## What to produce
Among the records, find the lines that hold the string "dissociation" and return them.

## Records shown
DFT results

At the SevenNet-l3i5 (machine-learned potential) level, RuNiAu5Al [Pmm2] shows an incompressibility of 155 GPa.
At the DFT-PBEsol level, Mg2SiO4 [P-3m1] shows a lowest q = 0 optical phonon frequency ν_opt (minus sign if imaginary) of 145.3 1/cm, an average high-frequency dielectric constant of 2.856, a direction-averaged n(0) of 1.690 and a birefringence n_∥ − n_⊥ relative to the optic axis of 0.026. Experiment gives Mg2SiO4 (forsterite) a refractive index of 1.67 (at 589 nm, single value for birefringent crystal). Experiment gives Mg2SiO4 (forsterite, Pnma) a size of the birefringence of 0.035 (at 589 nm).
==
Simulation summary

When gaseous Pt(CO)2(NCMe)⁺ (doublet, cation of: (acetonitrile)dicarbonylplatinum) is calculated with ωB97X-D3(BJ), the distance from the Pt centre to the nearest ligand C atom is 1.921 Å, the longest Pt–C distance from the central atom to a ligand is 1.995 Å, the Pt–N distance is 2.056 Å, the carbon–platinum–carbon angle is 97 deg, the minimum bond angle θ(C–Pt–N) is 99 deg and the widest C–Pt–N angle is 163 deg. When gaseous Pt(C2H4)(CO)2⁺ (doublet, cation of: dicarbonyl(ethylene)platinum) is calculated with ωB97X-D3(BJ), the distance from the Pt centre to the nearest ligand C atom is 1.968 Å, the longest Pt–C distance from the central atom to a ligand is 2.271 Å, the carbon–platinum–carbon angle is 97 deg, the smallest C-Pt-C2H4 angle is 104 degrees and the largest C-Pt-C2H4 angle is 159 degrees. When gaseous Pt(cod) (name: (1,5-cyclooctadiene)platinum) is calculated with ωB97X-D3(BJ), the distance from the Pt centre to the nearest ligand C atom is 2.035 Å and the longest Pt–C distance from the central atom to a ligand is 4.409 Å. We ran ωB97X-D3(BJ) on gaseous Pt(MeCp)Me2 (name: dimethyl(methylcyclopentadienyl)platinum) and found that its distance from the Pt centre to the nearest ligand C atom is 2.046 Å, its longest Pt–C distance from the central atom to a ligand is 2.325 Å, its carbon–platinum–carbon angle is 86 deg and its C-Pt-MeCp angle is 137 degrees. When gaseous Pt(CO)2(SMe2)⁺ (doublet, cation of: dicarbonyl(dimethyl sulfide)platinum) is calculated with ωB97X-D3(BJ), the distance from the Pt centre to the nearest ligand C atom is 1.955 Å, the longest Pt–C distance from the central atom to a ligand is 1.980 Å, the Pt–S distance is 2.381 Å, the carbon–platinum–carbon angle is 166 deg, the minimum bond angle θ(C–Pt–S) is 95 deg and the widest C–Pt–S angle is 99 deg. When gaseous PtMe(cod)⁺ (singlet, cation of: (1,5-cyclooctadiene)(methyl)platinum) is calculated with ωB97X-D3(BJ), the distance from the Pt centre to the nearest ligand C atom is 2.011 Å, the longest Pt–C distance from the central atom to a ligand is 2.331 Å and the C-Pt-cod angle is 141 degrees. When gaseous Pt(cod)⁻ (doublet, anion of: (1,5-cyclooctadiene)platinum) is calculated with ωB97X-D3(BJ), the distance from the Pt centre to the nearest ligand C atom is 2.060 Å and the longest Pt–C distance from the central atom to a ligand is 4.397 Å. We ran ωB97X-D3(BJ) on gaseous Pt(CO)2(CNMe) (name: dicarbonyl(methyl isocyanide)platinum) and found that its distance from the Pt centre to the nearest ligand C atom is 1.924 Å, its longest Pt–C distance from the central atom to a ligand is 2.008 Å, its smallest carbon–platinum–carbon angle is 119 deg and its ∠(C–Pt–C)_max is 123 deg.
--
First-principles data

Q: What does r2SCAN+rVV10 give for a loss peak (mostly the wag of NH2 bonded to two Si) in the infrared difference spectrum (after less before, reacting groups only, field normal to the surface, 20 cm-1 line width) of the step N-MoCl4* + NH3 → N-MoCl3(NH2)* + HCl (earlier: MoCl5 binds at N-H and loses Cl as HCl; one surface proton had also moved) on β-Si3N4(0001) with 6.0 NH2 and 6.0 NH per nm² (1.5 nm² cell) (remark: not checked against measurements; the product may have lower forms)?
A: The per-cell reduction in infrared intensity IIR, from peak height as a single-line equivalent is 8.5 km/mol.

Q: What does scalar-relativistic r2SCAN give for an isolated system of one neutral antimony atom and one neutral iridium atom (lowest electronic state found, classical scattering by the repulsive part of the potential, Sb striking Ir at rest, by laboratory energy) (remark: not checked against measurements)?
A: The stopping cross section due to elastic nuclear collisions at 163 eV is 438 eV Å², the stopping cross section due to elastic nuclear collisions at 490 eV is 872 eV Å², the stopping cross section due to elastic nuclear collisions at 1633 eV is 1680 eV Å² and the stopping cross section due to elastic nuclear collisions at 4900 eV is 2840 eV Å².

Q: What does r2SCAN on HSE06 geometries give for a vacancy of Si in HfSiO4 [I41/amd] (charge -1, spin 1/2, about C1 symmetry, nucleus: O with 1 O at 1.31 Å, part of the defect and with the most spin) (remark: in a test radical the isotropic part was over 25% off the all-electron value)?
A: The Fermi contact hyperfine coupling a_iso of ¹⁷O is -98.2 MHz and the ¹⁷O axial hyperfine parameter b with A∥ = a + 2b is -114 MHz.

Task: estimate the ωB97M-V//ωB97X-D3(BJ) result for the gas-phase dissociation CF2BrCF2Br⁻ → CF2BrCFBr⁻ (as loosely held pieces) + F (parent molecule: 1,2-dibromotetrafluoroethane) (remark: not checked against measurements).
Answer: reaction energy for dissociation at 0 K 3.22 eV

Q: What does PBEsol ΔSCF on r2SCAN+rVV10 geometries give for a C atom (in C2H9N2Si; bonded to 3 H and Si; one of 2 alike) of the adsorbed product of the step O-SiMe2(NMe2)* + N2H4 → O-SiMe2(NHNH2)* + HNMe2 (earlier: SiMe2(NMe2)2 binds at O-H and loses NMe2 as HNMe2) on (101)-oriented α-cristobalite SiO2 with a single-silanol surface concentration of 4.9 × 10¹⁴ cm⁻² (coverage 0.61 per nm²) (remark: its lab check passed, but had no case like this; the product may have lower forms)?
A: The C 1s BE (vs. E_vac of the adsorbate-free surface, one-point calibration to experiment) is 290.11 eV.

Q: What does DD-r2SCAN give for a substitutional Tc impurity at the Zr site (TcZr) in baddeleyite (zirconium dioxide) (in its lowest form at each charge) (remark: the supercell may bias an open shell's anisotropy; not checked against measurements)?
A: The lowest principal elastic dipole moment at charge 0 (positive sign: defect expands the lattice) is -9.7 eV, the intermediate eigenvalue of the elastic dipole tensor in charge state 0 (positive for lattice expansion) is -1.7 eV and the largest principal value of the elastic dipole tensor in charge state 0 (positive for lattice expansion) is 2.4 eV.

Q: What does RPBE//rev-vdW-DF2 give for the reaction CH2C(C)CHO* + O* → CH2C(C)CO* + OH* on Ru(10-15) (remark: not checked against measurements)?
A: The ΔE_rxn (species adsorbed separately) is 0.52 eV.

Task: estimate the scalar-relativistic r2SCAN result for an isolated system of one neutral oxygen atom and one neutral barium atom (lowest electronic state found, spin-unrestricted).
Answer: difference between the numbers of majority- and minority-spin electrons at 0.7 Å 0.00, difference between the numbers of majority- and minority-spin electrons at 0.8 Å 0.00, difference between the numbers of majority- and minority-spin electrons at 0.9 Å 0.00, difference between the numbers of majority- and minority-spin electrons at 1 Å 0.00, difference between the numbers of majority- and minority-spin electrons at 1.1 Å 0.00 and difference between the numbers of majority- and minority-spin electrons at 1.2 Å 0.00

## Response to this task
Task: estimate the ωB97M-V//ωB97X-D3(BJ) result for the gas-phase dissociation CF2BrCF2Br⁻ → CF2BrCFBr⁻ (as loosely held pieces) + F (parent molecule: 1,2-dibromotetrafluoroethane) (remark: not checked against measurements).
Answer: reaction energy for dissociation at 0 K 3.22 eV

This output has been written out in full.